_WORK ORDER_
Return the lines below in which the string "bulk" occurs.
■ ■ ■ ■
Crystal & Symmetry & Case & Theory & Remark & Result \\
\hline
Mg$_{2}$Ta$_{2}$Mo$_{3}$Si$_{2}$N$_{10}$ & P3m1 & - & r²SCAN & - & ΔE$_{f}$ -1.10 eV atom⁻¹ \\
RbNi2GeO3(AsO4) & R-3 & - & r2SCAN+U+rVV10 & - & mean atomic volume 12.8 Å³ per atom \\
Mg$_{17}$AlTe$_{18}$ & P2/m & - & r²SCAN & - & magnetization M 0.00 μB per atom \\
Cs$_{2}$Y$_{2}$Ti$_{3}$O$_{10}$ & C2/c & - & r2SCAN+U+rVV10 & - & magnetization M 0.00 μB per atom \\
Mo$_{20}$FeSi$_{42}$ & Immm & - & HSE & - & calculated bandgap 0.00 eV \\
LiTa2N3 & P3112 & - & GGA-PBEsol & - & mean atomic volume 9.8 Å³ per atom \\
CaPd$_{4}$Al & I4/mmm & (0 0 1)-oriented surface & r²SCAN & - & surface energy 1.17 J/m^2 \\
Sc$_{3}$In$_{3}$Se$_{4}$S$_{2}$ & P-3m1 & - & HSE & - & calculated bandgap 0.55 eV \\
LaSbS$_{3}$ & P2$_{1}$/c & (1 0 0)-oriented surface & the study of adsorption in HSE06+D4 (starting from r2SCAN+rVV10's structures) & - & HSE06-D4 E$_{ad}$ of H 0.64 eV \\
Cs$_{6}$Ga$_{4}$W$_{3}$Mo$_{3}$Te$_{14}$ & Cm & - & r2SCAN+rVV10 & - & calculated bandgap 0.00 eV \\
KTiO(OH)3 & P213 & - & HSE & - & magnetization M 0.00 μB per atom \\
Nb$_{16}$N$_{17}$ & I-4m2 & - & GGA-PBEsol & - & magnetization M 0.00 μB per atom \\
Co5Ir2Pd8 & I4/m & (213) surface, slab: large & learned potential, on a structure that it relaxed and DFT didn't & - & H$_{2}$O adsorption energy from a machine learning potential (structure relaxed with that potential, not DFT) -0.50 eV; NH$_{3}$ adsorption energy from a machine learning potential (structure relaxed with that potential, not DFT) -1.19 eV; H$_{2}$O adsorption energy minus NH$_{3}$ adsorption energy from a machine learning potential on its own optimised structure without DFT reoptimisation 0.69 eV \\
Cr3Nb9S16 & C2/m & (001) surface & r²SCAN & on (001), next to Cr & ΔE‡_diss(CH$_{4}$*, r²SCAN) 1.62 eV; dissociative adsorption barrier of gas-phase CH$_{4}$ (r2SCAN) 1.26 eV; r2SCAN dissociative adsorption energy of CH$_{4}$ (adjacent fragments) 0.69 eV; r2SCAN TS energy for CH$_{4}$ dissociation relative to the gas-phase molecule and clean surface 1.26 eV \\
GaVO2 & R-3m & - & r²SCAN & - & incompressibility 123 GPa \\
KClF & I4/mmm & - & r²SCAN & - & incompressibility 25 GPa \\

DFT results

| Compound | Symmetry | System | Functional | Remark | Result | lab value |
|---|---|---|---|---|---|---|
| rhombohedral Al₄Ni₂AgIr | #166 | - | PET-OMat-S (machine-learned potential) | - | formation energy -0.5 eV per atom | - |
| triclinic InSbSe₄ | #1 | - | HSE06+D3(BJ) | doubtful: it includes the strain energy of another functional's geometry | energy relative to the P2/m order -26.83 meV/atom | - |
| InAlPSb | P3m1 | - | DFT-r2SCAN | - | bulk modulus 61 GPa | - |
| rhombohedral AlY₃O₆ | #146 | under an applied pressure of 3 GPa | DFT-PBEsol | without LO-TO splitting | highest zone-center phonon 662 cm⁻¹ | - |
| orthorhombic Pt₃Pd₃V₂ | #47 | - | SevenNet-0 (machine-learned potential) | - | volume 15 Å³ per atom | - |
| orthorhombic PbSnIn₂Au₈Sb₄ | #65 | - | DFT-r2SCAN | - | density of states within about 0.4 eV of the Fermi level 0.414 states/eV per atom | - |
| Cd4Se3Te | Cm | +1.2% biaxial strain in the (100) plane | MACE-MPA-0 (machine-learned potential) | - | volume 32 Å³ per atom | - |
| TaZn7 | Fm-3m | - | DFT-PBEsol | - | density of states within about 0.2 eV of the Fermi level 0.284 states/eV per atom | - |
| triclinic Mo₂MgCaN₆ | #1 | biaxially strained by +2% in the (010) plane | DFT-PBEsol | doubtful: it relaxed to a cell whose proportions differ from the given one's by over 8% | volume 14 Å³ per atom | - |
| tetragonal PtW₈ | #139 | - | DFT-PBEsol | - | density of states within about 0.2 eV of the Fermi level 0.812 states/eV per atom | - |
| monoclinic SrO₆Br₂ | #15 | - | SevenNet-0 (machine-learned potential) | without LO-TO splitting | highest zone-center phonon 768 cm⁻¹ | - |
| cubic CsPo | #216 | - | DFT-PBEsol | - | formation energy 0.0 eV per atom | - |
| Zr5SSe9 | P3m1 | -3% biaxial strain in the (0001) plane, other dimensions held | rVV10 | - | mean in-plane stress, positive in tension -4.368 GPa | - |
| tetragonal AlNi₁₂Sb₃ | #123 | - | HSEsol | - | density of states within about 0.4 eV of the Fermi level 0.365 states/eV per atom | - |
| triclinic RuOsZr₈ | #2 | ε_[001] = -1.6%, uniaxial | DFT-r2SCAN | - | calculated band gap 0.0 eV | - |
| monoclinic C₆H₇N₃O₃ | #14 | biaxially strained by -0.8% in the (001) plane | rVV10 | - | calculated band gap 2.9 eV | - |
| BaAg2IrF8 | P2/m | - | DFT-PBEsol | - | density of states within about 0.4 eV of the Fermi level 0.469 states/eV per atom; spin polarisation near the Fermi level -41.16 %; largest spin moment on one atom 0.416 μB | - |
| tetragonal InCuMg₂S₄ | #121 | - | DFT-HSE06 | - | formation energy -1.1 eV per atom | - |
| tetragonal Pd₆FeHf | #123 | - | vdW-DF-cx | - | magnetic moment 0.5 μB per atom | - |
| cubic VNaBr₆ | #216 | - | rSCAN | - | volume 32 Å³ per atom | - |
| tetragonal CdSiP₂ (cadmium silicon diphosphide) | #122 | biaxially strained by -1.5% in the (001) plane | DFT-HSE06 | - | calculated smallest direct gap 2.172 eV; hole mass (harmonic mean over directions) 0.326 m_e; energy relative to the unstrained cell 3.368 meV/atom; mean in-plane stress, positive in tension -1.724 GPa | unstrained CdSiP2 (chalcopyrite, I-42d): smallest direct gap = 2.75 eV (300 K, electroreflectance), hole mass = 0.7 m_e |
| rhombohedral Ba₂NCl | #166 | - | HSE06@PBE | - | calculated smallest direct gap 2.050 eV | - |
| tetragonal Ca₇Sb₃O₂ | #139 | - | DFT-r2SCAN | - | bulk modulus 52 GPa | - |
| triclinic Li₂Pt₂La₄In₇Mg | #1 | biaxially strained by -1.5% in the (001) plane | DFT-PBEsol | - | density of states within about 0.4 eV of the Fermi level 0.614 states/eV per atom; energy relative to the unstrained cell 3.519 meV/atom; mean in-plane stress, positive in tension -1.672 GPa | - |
■ ■ ■ ■
_OUTPUT FOR THIS EXERCISE_
| InAlPSb | P3m1 | - | DFT-r2SCAN | - | bulk modulus 61 GPa | - |
| tetragonal Ca₇Sb₃O₂ | #139 | - | DFT-r2SCAN | - | bulk modulus 52 GPa | - |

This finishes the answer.